Exercise details:
Search the records below for the string "volume", and report each line that contains it.

Given data:

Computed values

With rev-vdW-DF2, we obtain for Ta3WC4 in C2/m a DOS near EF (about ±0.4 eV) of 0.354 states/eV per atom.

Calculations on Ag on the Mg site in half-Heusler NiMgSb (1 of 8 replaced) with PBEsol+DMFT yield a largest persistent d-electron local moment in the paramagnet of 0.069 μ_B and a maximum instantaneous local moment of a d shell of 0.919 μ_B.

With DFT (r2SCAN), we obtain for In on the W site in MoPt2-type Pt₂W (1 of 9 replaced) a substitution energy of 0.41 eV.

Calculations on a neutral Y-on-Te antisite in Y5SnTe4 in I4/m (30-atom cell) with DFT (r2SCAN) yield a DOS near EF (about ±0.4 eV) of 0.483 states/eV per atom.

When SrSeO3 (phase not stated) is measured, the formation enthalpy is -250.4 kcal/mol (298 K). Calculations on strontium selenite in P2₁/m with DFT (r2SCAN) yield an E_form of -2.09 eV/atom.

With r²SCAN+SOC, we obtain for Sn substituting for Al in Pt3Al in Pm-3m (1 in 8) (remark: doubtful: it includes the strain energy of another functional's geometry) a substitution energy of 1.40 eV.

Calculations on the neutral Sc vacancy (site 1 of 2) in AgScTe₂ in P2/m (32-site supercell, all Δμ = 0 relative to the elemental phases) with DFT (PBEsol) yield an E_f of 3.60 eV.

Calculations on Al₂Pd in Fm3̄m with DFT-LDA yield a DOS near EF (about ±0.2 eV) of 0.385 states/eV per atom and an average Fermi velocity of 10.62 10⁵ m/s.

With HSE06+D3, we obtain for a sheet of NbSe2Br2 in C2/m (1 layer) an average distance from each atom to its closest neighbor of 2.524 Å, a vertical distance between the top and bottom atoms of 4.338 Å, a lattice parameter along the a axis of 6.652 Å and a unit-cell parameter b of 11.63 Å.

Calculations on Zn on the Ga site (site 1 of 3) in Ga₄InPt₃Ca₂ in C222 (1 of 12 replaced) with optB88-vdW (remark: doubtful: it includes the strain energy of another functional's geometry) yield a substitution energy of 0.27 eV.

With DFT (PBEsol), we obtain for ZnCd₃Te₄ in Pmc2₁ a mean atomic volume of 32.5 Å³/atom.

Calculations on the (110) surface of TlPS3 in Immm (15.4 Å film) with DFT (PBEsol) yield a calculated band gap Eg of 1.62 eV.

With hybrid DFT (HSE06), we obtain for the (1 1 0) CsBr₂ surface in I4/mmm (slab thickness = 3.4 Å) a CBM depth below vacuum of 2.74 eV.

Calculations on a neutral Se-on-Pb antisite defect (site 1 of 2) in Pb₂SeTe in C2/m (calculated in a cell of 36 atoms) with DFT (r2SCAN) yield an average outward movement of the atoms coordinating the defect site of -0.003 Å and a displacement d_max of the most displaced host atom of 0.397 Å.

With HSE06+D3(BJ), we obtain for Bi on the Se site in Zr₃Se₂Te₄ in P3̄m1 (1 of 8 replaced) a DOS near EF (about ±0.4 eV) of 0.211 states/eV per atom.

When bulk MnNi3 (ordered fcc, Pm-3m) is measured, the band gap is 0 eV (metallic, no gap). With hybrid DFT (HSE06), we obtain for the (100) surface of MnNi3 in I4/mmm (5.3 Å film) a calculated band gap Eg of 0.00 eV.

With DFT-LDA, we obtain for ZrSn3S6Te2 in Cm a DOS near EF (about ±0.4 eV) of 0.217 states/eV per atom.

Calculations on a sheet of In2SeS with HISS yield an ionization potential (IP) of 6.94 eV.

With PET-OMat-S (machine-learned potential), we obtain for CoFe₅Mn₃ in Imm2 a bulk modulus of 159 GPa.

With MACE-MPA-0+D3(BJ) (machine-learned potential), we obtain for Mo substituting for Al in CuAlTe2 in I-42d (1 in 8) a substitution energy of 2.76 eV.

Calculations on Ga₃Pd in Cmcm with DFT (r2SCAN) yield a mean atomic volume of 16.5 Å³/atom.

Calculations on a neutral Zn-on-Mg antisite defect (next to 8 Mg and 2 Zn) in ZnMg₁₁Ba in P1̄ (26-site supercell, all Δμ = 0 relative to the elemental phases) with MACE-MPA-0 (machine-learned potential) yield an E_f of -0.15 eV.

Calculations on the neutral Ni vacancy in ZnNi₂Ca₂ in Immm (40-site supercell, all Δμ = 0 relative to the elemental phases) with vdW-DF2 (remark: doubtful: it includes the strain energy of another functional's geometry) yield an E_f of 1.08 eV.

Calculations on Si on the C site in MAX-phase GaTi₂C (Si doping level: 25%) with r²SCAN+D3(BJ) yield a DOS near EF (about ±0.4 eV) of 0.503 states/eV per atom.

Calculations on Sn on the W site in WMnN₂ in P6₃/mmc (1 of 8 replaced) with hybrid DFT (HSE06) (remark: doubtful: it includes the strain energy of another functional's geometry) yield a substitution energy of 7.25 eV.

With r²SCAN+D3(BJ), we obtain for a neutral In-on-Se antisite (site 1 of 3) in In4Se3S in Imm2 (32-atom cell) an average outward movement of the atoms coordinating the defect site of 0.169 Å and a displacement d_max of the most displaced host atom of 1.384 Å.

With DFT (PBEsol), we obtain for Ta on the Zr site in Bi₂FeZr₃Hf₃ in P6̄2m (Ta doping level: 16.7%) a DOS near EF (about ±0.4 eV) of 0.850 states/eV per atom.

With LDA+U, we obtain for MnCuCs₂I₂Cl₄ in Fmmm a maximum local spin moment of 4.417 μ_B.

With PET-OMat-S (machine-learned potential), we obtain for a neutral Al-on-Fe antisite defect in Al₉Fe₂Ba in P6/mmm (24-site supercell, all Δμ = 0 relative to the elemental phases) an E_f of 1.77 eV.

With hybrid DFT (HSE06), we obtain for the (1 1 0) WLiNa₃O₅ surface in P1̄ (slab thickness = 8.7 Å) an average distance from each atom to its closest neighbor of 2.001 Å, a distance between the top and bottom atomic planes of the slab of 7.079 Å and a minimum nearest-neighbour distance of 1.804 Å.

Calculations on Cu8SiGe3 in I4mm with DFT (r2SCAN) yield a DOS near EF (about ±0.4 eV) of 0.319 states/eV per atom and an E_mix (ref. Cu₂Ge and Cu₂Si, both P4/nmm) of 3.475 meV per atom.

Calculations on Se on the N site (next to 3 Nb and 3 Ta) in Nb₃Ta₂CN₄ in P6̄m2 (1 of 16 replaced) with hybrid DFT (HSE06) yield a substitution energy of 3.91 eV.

--

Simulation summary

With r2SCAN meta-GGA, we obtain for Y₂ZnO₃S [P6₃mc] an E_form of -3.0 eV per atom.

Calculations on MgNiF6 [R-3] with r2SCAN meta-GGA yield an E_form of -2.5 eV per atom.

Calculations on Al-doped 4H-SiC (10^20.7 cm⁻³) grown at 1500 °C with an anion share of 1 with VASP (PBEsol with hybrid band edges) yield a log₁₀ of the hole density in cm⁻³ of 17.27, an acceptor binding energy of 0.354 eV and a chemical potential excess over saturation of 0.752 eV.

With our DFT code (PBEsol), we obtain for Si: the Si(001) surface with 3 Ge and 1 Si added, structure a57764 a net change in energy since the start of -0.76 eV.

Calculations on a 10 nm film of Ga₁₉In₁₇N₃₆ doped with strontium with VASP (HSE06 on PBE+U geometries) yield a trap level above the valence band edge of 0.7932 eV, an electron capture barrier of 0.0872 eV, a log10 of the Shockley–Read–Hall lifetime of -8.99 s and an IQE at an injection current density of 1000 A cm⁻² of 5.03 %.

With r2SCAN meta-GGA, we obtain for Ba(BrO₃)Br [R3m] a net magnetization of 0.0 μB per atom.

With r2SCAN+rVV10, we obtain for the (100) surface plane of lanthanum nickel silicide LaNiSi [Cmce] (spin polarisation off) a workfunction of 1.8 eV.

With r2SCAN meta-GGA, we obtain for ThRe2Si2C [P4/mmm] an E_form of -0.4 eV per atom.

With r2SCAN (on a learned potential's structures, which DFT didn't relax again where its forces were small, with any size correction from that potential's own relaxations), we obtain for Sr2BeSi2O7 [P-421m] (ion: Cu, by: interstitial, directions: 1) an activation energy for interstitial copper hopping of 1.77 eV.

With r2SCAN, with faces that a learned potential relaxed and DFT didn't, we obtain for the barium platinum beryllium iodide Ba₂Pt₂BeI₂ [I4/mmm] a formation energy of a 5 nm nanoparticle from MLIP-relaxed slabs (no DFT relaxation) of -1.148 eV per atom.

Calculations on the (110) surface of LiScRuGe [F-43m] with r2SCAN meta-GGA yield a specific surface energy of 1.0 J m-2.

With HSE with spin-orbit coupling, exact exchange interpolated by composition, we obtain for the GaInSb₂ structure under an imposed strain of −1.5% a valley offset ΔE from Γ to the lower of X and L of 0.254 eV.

==

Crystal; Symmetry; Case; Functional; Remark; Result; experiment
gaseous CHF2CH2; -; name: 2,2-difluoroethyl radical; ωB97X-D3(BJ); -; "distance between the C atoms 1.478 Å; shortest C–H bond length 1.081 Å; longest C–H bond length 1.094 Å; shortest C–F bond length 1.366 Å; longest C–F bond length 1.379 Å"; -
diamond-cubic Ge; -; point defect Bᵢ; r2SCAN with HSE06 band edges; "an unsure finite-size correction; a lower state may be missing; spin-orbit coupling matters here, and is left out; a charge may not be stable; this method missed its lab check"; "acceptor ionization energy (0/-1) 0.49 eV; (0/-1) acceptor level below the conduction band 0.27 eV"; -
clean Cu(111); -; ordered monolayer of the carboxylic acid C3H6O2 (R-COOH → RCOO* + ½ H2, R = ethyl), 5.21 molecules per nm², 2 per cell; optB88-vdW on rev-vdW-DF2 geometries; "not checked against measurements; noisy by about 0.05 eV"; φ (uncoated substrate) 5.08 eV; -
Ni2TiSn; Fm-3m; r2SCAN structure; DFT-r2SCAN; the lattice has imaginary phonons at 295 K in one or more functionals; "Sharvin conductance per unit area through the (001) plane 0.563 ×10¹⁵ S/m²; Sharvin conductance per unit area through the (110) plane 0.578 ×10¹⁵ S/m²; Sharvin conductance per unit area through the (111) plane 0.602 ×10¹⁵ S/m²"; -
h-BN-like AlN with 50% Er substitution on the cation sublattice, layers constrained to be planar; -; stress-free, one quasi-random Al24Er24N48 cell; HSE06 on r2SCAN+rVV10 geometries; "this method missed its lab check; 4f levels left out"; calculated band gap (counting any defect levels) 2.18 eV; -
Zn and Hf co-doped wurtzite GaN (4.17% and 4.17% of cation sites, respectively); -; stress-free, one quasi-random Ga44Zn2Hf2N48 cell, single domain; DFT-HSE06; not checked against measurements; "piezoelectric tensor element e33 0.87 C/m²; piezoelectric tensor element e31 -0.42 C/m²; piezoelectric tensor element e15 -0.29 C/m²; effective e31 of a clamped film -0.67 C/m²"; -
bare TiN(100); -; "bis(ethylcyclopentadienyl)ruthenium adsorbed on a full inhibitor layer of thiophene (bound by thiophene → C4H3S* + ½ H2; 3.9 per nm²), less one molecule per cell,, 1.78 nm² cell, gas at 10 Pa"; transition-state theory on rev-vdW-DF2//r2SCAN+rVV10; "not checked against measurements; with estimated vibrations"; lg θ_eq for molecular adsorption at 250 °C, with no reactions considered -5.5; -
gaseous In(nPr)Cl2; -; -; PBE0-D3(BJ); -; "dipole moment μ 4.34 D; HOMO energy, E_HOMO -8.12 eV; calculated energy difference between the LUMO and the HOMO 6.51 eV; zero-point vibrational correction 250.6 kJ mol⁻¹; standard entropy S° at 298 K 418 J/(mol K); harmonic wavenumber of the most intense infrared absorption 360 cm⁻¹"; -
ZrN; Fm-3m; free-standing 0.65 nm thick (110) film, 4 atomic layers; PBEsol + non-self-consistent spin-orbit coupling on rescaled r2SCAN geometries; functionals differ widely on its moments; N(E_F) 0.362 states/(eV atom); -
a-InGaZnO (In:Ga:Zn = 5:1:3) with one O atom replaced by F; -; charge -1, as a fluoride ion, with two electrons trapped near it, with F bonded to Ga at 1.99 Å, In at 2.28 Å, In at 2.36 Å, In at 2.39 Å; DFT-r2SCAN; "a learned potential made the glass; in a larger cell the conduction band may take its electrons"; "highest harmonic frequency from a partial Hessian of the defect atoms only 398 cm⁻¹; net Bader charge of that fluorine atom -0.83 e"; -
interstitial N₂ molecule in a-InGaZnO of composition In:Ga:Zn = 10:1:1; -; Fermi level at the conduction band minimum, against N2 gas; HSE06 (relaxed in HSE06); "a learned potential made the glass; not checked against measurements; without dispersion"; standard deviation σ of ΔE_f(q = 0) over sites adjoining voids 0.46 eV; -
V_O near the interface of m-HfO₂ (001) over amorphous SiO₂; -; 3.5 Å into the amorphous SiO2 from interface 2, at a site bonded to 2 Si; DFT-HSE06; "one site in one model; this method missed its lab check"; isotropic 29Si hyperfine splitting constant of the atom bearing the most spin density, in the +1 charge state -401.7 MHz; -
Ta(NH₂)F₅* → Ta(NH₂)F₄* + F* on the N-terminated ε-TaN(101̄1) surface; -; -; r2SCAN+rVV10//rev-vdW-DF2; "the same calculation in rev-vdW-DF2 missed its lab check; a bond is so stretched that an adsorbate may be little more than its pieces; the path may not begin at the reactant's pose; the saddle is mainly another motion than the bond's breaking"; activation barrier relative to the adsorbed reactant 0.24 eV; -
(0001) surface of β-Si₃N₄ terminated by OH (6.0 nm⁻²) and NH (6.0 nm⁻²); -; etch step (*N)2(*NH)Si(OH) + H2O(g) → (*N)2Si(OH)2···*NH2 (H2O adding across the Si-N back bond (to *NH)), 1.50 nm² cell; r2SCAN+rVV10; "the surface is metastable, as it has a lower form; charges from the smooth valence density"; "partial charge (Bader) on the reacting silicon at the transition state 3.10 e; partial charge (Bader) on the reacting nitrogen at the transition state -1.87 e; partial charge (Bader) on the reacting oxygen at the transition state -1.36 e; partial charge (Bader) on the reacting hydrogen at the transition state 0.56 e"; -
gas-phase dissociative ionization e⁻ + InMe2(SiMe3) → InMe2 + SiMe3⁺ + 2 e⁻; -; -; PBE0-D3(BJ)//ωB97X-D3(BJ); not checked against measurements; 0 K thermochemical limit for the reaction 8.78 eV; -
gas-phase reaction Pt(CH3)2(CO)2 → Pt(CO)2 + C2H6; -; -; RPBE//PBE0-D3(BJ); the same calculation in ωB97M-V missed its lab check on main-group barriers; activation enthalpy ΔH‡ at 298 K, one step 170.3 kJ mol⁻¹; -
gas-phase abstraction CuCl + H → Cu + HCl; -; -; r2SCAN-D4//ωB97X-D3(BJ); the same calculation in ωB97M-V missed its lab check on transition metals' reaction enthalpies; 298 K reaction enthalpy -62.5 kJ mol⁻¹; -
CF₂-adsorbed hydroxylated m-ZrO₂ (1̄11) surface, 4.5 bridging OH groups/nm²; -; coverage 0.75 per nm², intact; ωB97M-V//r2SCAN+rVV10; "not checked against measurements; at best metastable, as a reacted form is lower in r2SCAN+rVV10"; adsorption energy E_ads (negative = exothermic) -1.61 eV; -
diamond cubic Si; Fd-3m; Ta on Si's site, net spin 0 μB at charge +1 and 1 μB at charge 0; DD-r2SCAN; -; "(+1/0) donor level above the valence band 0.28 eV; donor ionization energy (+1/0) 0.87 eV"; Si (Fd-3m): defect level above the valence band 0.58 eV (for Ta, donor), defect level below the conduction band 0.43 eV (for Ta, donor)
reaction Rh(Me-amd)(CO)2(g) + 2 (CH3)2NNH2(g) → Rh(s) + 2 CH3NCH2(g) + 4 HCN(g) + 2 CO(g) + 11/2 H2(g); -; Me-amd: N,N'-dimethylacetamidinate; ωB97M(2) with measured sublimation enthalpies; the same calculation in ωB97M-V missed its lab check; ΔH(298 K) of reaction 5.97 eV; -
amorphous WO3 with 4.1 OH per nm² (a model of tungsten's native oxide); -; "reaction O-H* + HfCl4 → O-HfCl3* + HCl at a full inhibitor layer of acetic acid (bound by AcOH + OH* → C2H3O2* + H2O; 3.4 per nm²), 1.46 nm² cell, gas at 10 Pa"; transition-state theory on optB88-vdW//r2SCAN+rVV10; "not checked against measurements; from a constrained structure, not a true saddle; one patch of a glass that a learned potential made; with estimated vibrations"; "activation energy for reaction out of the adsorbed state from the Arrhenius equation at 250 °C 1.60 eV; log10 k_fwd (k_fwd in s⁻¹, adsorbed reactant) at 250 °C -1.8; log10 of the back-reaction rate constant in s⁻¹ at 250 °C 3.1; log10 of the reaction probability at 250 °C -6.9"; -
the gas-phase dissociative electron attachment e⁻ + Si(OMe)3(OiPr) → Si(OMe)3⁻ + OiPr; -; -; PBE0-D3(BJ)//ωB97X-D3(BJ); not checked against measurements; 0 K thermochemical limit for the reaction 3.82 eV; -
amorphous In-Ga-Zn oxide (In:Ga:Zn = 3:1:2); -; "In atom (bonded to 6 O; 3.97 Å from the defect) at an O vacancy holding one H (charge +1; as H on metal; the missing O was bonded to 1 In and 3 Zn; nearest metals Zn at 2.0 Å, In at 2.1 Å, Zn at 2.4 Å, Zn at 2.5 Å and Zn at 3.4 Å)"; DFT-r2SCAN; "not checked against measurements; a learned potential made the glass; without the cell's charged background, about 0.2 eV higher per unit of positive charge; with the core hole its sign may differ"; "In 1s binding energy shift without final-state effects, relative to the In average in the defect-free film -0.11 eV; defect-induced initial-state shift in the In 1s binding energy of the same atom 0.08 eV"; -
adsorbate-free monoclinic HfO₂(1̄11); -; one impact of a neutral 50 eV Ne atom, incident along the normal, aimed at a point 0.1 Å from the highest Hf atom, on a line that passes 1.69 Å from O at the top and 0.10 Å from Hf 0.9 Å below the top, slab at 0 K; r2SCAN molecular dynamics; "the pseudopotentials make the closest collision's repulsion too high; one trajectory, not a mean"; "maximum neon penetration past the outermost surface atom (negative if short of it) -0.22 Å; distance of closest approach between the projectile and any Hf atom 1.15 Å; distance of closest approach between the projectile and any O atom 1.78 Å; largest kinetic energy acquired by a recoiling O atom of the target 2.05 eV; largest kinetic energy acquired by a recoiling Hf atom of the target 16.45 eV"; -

Response to the task:
With DFT (PBEsol), we obtain for ZnCd₃Te₄ in Pmc2₁ a mean atomic volume of 32.5 Å³/atom.
Calculations on Ga₃Pd in Cmcm with DFT (r2SCAN) yield a mean atomic volume of 16.5 Å³/atom.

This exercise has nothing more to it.